Look at each line below and count those with the word "molecule"; the answer is that number only.

(Extracted data entries)
▼
Calculated properties

Task: estimate the LDA result for monoclinic Ca4PBr5 (space group C2/m, No. 12) (remark: doubtful: it includes the strain energy of another functional's geometry).
Answer: heat of formation -2.12 eV per atom

Q: What does PBEsol give for monoclinic Cd2K2STe2 (space group C2/m, No. 12)?
A: The heat of formation is -0.77 eV per atom.

Task: estimate the LDA result for tetragonal Ga5Co4Mn (space group P4/mmm, No. 123) (remark: doubtful: it includes the strain energy of another functional's geometry).
Answer: heat of formation -0.27 eV per atom

Q: What does HSE06 give for Sc4SiTe3 (space group I4/mmm) (remark: doubtful: it includes the strain energy of another functional's geometry)?
A: The heat of formation is -1.19 eV per atom.

Task: estimate the LDA result for tetragonal NiMn3 (space group I4/mmm, No. 139) (remark: doubtful: it includes the strain energy of another functional's geometry).
Answer: heat of formation 0.01 eV per atom

Q: What does MACE-MPA-0 (machine-learned potential) give for hexagonal SnNi2Sb (space group P-6m2, No. 187)?
A: The heat of formation is -0.27 eV per atom.

Task: estimate the r2SCAN+rVV10 result for cubic AlMo2Ti (space group F-43m, No. 216).
Answer: heat of formation -0.22 eV per atom

Task: estimate the PBEsol result for trigonal Mg2BaP2O8 (space group P-3, No. 147).
Answer: heat of formation -2.81 eV per atom

Task: estimate the r2SCAN result for rhombohedral Sc2O3 (space group R-3c, No. 167).
Answer: heat of formation -3.86 eV per atom
As measured, Sc2O3 (Ia-3) has a formation enthalpy of -1905 kJ/mol.

Q: What does HSE06+D3(BJ) give for monoclinic SnIrSe4 (space group C2/m, No. 12) (remark: doubtful: it includes the strain energy of another functional's geometry)?
A: The heat of formation is -0.38 eV per atom.

Q: What does rev-vdW-DF2 give for Mg3VRh4 (space group R-3m) (remark: doubtful: it includes the strain energy of another functional's geometry)?
A: The heat of formation is -0.26 eV per atom.

Task: estimate the PBEsol result for KZrO3 (space group C2/m) (remark: doubtful: two programs disagree under PBEsol).
Answer: heat of formation -2.57 eV per atom

Task: estimate the PBEsol result for trigonal SnSrTeO6 (space group P312, No. 149).
Answer: heat of formation -1.86 eV per atom

Task: estimate the MACE-MPA-0 (machine-learned potential) result for tetragonal Rh4Ir5 (space group I4/mmm, No. 139).
Answer: heat of formation -0.02 eV per atom

Task: estimate the OFR2 result for monoclinic Ni2WTiSi2 (space group P21/m, No. 11) (remark: doubtful: it includes the strain energy of another functional's geometry).
Answer: heat of formation -0.61 eV per atom

Task: estimate the r2SCAN result for orthorhombic HgZn2MgSTe3 (space group Amm2, No. 38).
Answer: heat of formation -0.62 eV per atom

Q: What does HSE06 give for monoclinic GaSiGe2C3N (space group Pm, No. 6)?
A: The heat of formation is 0.00 eV per atom.

Task: estimate the HSE06 result for orthorhombic SnRh2 (space group Pnma, No. 62).
Answer: heat of formation -0.55 eV per atom

Task: estimate the SevenNet-0 (machine-learned potential) result for tetragonal Ag2LuO4 (space group I41/a, No. 88).
Answer: heat of formation -1.37 eV per atom

Q: What does HSE06 give for ZrNiZn3 (space group P21/m) (remark: doubtful: it includes the strain energy of another functional's geometry)?
A: The heat of formation is -0.22 eV per atom.

Task: estimate the r2SCAN result for NiAs-type TiS.
Answer: heat of formation -1.61 eV per atom
In the lab, TiS (P63/mmc) shows a formation enthalpy of -65 kcal/mol (298 K).

Q: What does BLYP give for tetragonal NiCo4Ru4Fe (space group P4/m, No. 83) (remark: doubtful: it includes the strain energy of another functional's geometry)?
A: The heat of formation is 0.26 eV per atom.

Task: estimate the HSE06 result for Hf3Zr2CN4 (space group I4/mmm) (remark: doubtful: it includes the strain energy of another functional's geometry).
Answer: heat of formation -1.68 eV per atom

Q: What does r2SCAN give for Co3PdZr2Si4 (space group C222)?
A: The heat of formation is -0.74 eV per atom.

* the gas-phase ligand exchange Zn(CH3)2 + AlCl3 → Zn(CH3)Cl + Al(CH3)Cl2: ωB97M-V//ωB97X-D3(BJ) (remark: not checked against measurements) enthalpy of reaction at 298 K -19.8 kJ/mol, reaction Gibbs energy Δ_rG at 100 °C and 1 bar -23.5 kJ/mol, reaction Gibbs energy Δ_rG at 200 °C and 1 bar -24.5 kJ/mol, reaction Gibbs energy Δ_rG at 300 °C and 1 bar -25.4 kJ/mol, reaction Gibbs energy Δ_rG at 400 °C and 1 bar -26.3 kJ/mol
* amorphous Al2O3 film on amorphous In3GaZn2O8, model's 8 Ga atoms bonded to four O in the amorphous In3GaZn2O8 in a stack: PBEsol on HSE06 geometries (remark: atoms' shifts narrowly missed their lab check; one small model of the interface) mean initial-state ΔBE(Ga 2p) relative to the a-In3GaZn2O8 interior average -0.06 eV, minimum initial-state ΔBE(Ga 2p) vs. mean line in the a-In3GaZn2O8 interior -0.60 eV, maximum initial-state Ga 2p core-level shift relative to the mean line inside the amorphous In3GaZn2O8 0.24 eV
* clean 2×1 Si(001) with all top-layer sites occupied by germanium, reaction S (adatom) + Ge (top layer) → S (top layer) + Ge (adatom) (an adatom's exchange into the top layer), 2.36 nm² surface cell: r²SCAN+rVV10 zero-point energy correction to the reaction energy -0.01 eV
* gaseous Mo(NtBu)2(OiPr)2: PBE0-D3(BJ) distance from the central Mo to the ligand N atom 1.730 Å, distance from the central Mo to the ligand O atom 1.887 Å, central Mo atomic charge from intrinsic atomic orbitals 1.54 e, QTAIM charge on the central Mo 2.45 e
* amorphous In-Zn-O with In:Zn = 1:3, O atom (bonded to 1 In and 3 Zn; 2.87 Å from the defect) at interstitial H (charge -1; as a hydroxyl; nearest metals Zn at 2.0 Å, Zn at 2.2 Å, Zn at 2.6 Å, In at 2.6 Å and Zn at 2.7 Å): r²SCAN (remark: not checked against measurements; a learned potential made the glass; it may ionize in a larger cell; metals trap two of the electrons, and in HSE06 such forms are almost never as stable as charge +1; without the cell's charged background, about 0.2 eV higher per unit of positive charge; with the core hole its sign may differ) O 1s BE shift (initial state only) vs. mean O BE of the defect-free film -0.03 eV, O 1s binding energy shift in the initial-state approximation, relative to the same atom without the defect -0.17 eV
* RuO(CH2CHCH2)* → Ru(CH2CHCH2)* + O* on Ru(0001): rev-vdW-DF2 ruthenium-oxygen distance in the activated complex (bond being broken) 2.71 Å, TS imaginary mode frequency with a frozen slab (absolute value) 61 cm^-1, net Bader charge of the adsorbate at the transition state -0.67 e, zero-point energy correction to the forward activation energy 0.05 eV
* 3-layer stack of WSi2N4 in AbBcBbA CaAbAaC AbBcBbA stacking, stacking written from the bottom layer up, anion sites capitalized: rev-vdW-DF2 (remark: not checked against measurements) theoretical band gap 1.91 eV
* gas-phase dissociation GeMe3(NHMe) → GeMe3 + NHMe: ωB97M-V//ωB97X-D3(BJ) (remark: not checked against measurements) BDE(0 K) 3.48 eV
* H-saturated Si(110) (one H bonded to each top Si atom) after 4.8 HCl per nm² have been adsorbed, removal of one surface atom as SiHCl2(g), 1.25 nm² surface cell: RPBE//r²SCAN+rVV10 (remark: not checked against measurements; a rebuilt layer, which a real surface needn't reach; an upper bound) E_rem, lowest value among the sites found, any ligands sourced from the surface 1.78 eV
* polycrystalline fcc Au interconnect line with no liner, 2:1 depth:width trench, 295 K, diffuse surface scattering, grain length = wire width: r²SCAN + a Boltzmann-Landauer line model (remark: not checked against measurements; some of the line model's inputs missed their lab checks; the functionals differ widely on the bulk resistivity; the grain boundaries' resistance may not be converged; the grain boundaries' resistance may depend on the cell) resistivity added by grain-boundary scattering (10 nm wide trench) 2.42 μΩ cm, resistivity added by grain-boundary scattering (20 nm wide trench) 1.21 μΩ cm
* Ir (Fm-3m), Pt on Ir's site at the coherent twin boundary on (111): PBEsol on r²SCAN geometries (remark: not checked against measurements) ΔE_seg (site adjacent to the fault plane, nearest position, negative = segregation favored) -0.031 eV
* amorphous In-Ga-Zn-O (In:Ga:Zn = 4:2:3), In atom (bonded to 5 O and 1 H; to 5 O without the defect; 1.92 Å from the defect) at an O vacancy holding one H (charge +1; as H on metal; the missing O was bonded to 3 In and 1 Zn; nearest metals In at 1.9 Å, Zn at 2.0 Å, In at 2.5 Å, In at 3.1 Å and Zn at 3.5 Å): r²SCAN (remark: such values missed their lab check, which had only other elements; a learned potential made the glass; the sign means little, as η is near 1) QCC C_Q for In-115 -248 MHz, EFG asymmetry parameter η 0.93
* the reaction TiCl2* → TiCl* + Cl* on Al-terminated γ-TiAl(110): rev-vdW-DF2 titanium-chlorine distance in the activated complex (bond being broken) 3.34 Å, TS imaginary mode frequency with a frozen slab (absolute value) 60 cm^-1, net Bader charge of the adsorbate at the transition state -0.85 e, zero-point energy correction to the forward activation energy -0.01 eV
* B2 adsorbed on Ru/Si-terminated CsCl-type RuSi(110): rev-vdW-DF2 (remark: this method missed its lab check) formation energy (reference species: BH3(g), H2(g)) -0.80 eV
* bare W(110) slab, reaction Mo(cht)(CO)3 → Mo(cht)(CO)2* + CO* (Mo(cht)(CO)3 = tricarbonyl(cycloheptatriene)molybdenum), 1.13 nm² supercell: RPBE//r²SCAN+rVV10 (remark: r2SCAN+rVV10 missed its lab check on barriers; the adsorbed molecule has a nearly broken bond) activation energy E_a referenced to the adsorbed state 0.48 eV
* (0001) face of beta-Si3N4 carrying 6.0 NH2 sites and 6.0 NH sites per nm², band of the antisymmetric N-H stretch of hydrogen-bonded NH2 bonded to Si (one mode per cell) at the reacting site before the step N-MoF5* + NH3 → N-MoF4(NH2)* + HF (earlier: MoF6 binds at N-H and loses F as HF; one surface proton had also moved), cell area 1.5 nm²: GGA-PBEsol (remark: such values missed their lab check in r2SCAN+rVV10) wave number (harmonic) 3474 cm^-1
* δ-ZnCl2 cut to expose its (100) plane, reaction Zn(CH3CN)* + CH3CN(g) → Zn(CH3CN)2* at a top Zn atom (originally bonded to 4 Cl), 1.82 nm² surface cell: ωB97M-V//r²SCAN+rVV10 (remark: not checked against measurements; a state may be metastable) reaction energy of the ligand's uptake -0.47 eV
* substitutional N at the O site in amorphous InGaZnO4 quenched at 3 K/ps, O site with bonds of 1.85 Å to Ga, 1.97 and 2.14 Å to Zn and 2.21 Å to In before substitution: HSE (remark: a learned potential made the glass; not checked against measurements, and a related check on crystals missed; a single hole may be bound too weakly; one site in one model; includes a lasting rearrangement of the glass) charge-state transition level (+/0) under the CBM 1.17 eV, charge-state transition level (+/0) referenced to the VBM 1.37 eV
* the gas-phase dissociative electron attachment e⁻ + C6F5 → C6F4 (SMILES Fc1c#cc(F)c(F)c1F) + F⁻, parent molecule: pentafluorophenyl radical: ωB97M-V//ωB97X-D3(BJ) (remark: not checked against measurements) thermochemical onset at 0 K 0.59 eV
* clean Si0.25Ge0.75(001)-2×1, band of the symmetric Si-Cl stretch of Cl bonded to Si (mixed with the Si-Si stretch of SiH bonded to two Cl and Si; one mode per cell) at the reacting site after the step SiH2Cl2(g) → SiHCl2* + H* (at the two atoms of one dimer (bare Si and bare Si)), cell area 2.5 nm²: GGA-PBEsol (remark: not checked against measurements; the product may have lower forms; rough, from few k-points) in-plane IR intensity per cell (x + y) 2.5 km/mol
* OH-terminated amorphous SiO2 (4.1 OH nm⁻²), reaction O-H* + CoCp2 → O-Co(C5H5)* + CpH (CoCp2 = bis(cyclopentadienyl)cobalt) at a full inhibitor layer of (dimethylamino)trimethylsilane (bound by SiMe3(NMe2) + H* → SiC3H9* + C2H7N; 2.8 per nm²), less one molecule per cell,, 1.45 nm² supercell: r²SCAN+rVV10 (remark: one patch of a glass that a learned potential made; the slab has a lower form) transition-state Bader charge of the reacting O atom -1.45 e, transition-state Bader charge of the reacting H atom 0.47 e, transition-state Bader charge of the reacting Co atom 0.91 e, transition-state Bader charge of the reacting C atom -0.19 e
* hydroxylated (-111)-oriented monoclinic ZrO2 with 4.5 bridging OH nm⁻², plus 3.0 adsorbed HF nm⁻², 1.33 nm² surface cell: r²SCAN+rVV10 (remark: a rebuilt layer, which a real surface needn't reach) N_broken (back bonds, per cell) 3
* Ta-site P in amorphous Ta4N5, mean value over the sites sampled: r²SCAN (remark: not checked against measurements; a learned potential made the glass; sites were chosen for an easy hop of the host's atom) migration barrier into a neighboring Ta vacancy 1.15 eV
* Cd single atom on pristine 1H-phase MoSe2 monolayer, free-standing, adsorbed state, relaxed: r²SCAN+rVV10 Bader charge on the Cd atom 0.09 e, Hirshfeld atomic spin moment, Cd 0.00 μB, spin moment of the whole cell (N↑ − N↓) 0 μB, distance of closest approach between Cd and Se atoms 3.45 Å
▲
RESPONSE TO THE TASK: 3